#### Exercise objective:
From the entries below, return only the lines starting at the one that contains "## the aqueous" and ending at the one that contains "remark: not checked against measurements; the", exactly as they stand.

#### Extracted information:
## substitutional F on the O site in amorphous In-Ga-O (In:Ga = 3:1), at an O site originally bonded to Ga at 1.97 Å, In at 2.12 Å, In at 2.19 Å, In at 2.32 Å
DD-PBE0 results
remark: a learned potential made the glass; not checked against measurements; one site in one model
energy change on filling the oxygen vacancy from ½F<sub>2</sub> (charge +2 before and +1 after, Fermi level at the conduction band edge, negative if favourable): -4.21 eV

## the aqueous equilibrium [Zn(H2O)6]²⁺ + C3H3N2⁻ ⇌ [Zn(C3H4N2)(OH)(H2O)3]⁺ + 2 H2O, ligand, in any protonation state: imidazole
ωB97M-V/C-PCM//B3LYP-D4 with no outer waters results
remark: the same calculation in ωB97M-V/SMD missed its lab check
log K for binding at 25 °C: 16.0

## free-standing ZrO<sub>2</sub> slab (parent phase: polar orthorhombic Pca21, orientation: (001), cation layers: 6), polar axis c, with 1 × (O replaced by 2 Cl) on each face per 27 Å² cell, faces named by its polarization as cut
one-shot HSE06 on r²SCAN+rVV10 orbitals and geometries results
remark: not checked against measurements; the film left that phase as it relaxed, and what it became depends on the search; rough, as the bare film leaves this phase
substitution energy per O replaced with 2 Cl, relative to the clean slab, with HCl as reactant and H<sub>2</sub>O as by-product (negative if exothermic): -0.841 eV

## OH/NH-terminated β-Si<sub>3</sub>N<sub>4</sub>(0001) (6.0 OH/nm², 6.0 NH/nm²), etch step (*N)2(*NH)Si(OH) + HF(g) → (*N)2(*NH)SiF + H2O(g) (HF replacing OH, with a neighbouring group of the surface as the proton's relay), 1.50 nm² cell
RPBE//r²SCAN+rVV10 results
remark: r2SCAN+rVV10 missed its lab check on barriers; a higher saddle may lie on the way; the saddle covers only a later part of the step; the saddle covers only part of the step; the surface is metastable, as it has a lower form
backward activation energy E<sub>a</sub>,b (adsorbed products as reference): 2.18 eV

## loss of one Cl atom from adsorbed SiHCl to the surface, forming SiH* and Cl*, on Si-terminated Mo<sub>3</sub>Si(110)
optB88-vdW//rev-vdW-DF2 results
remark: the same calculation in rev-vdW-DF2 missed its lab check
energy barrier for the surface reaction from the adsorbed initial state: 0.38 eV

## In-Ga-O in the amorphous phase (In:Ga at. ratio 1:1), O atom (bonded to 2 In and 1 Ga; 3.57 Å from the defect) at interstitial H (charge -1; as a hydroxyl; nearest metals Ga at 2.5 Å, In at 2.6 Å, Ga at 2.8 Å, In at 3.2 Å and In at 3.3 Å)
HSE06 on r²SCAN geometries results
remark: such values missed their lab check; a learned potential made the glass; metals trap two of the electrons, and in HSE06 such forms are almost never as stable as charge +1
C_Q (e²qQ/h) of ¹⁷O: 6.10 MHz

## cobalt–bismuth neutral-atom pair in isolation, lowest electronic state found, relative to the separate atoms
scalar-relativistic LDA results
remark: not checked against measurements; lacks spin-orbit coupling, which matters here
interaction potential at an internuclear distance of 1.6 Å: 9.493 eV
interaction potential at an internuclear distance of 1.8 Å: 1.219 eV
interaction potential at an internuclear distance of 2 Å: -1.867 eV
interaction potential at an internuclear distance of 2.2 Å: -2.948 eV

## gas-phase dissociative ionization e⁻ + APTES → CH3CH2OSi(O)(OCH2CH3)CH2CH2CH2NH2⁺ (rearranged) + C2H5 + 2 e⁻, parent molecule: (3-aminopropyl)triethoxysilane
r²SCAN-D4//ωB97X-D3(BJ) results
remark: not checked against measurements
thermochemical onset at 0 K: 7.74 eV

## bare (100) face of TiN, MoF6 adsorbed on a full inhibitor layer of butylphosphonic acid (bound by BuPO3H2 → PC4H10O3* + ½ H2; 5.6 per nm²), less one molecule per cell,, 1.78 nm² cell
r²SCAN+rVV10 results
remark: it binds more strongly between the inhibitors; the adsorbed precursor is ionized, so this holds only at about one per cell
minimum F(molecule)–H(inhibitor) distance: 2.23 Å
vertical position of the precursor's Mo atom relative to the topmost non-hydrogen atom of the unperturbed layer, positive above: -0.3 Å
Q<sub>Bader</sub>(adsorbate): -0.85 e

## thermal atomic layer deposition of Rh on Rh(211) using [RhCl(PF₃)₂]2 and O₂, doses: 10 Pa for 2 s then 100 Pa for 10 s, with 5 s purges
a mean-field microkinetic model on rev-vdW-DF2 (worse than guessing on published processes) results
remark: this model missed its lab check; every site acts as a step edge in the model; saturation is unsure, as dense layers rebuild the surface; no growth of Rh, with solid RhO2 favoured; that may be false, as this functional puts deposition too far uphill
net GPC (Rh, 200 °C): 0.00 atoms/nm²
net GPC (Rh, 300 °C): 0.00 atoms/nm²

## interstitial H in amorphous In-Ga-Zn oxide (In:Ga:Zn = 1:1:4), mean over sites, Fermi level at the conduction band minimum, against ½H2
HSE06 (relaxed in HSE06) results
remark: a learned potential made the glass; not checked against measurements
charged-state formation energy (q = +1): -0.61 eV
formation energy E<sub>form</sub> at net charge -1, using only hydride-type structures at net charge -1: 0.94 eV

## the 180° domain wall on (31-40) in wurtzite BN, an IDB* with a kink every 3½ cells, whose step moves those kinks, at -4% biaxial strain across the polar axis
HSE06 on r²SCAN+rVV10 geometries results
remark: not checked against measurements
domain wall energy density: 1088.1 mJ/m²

#### Solution to this exercise:
## the aqueous equilibrium [Zn(H2O)6]²⁺ + C3H3N2⁻ ⇌ [Zn(C3H4N2)(OH)(H2O)3]⁺ + 2 H2O, ligand, in any protonation state: imidazole
ωB97M-V/C-PCM//B3LYP-D4 with no outer waters results
remark: the same calculation in ωB97M-V/SMD missed its lab check
log K for binding at 25 °C: 16.0

## free-standing ZrO<sub>2</sub> slab (parent phase: polar orthorhombic Pca21, orientation: (001), cation layers: 6), polar axis c, with 1 × (O replaced by 2 Cl) on each face per 27 Å² cell, faces named by its polarization as cut
one-shot HSE06 on r²SCAN+rVV10 orbitals and geometries results
remark: not checked against measurements; the film left that phase as it relaxed, and what it became depends on the search; rough, as the bare film leaves this phase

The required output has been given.